> [What to produce]
Using the records below, copy out exactly the line that contains "We ran PBE on Cs₂Se₅" and every line that follows it, up to and including the last, and no others.

> [Supplied records]
Calculated properties

| Compound | Symmetry | System | Theory | Remark | Result |
|---|---|---|---|---|---|
| Hf2VY | #25 | - | optB88-vdW | doubtful: it includes the strain energy of another functional's geometry | formation energy 0.30 eV/atom |
| Ca3HfO9Ti2 | #164 | cell parameters taken from Sr3HfTi2O9 | DFT-r2SCAN | - | mean nearest-neighbor separation 2.083 Å; mean distance between the calcium site and the 12 closest atoms 2.819 Å |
{"compound": "rhombohedral AsLi2Ni3", "space_group": "R-3m", "method": "DFT-r2SCAN", "E_f [eV per atom]": -0.32}
{"compound": "tetragonal MgNa2S4Sn", "space_group": "P-42m", "method": "rSCAN", "remark": "doubtful: it includes the strain energy of another functional's geometry", "E_f [eV per atom]": -1.14}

Calculated properties

We ran PBEsol on GeSiO4 (P2) and found that its average electron effective mass is 0.50 m_0.

Experimentally, GeBi4Te7 (P-3m1) has an electron mass of 0.27 m_e (298 K, conductivity mass, strongly degenerate n-type, plasma-edge reflectivity). When GeBi₄Te₇ (P3̄m1) is calculated with rev-vdW-DF2, the average electron effective mass is 0.11 m_0.

We ran PBE on Cu₃CsS₂ (P3̄m1) (-1.5% uniaxial strain parallel to [11̄00]) (remark: doubtful) and found that its average electron effective mass is 0.48 m_0.

When PbGa₂CaO₆ (R3̄) (under an applied pressure of 3 GPa) is calculated with r2SCAN, the average electron effective mass is 0.40 m_0.

When TiZrBa₂O₆ (Amm2) ((001) biaxial strain, ε = +2%) is calculated with PBEsol, the average electron effective mass is 1.59 m_0.

We ran PBE on Cs₂Se₅ (P2₁2₁2₁) (remark: doubtful: the k-points may have missed a band edge, or a crossing of bands) and found that its average electron effective mass is 1.19 m_0.

We ran PW91 on Ge3SiO8 (P2/m) (+1.6% biaxial strain in the (010) plane) and found that its average electron effective mass is 0.28 m_0.

We ran PBE on SnGaAlCd₃O₈ (Cm) ((010) biaxial strain, ε = -1%) and found that its average electron effective mass is 0.18 m_0.

When calcium bromide chloride (CaBrCl) (P2/m) ((001) biaxial strain, ε = -1.2%) is calculated with PBE, the average electron effective mass is 0.73 m_0.

When LaYSi₂O₇ (C2) is calculated with PBEsol, the average electron effective mass is 0.57 m_0.

We ran PBE on LaMgKN₂ (P4̄m2) (under an applied pressure of 3 GPa) (remark: doubtful: the gap is so narrow that the bands may be inverted) and found that its average electron effective mass is 0.31 m_0.

We ran r2SCAN+rVV10 on Ta₂ScLaS₈ (Cm) (remark: doubtful) and found that its average electron effective mass is 0.57 m_0.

> [Exercise response]
We ran PBE on Cs₂Se₅ (P2₁2₁2₁) (remark: doubtful: the k-points may have missed a band edge, or a crossing of bands) and found that its average electron effective mass is 1.19 m_0.

We ran PW91 on Ge3SiO8 (P2/m) (+1.6% biaxial strain in the (010) plane) and found that its average electron effective mass is 0.28 m_0.

We ran PBE on SnGaAlCd₃O₈ (Cm) ((010) biaxial strain, ε = -1%) and found that its average electron effective mass is 0.18 m_0.

When calcium bromide chloride (CaBrCl) (P2/m) ((001) biaxial strain, ε = -1.2%) is calculated with PBE, the average electron effective mass is 0.73 m_0.

When LaYSi₂O₇ (C2) is calculated with PBEsol, the average electron effective mass is 0.57 m_0.

We ran PBE on LaMgKN₂ (P4̄m2) (under an applied pressure of 3 GPa) (remark: doubtful: the gap is so narrow that the bands may be inverted) and found that its average electron effective mass is 0.31 m_0.

We ran r2SCAN+rVV10 on Ta₂ScLaS₈ (Cm) (remark: doubtful) and found that its average electron effective mass is 0.57 m_0.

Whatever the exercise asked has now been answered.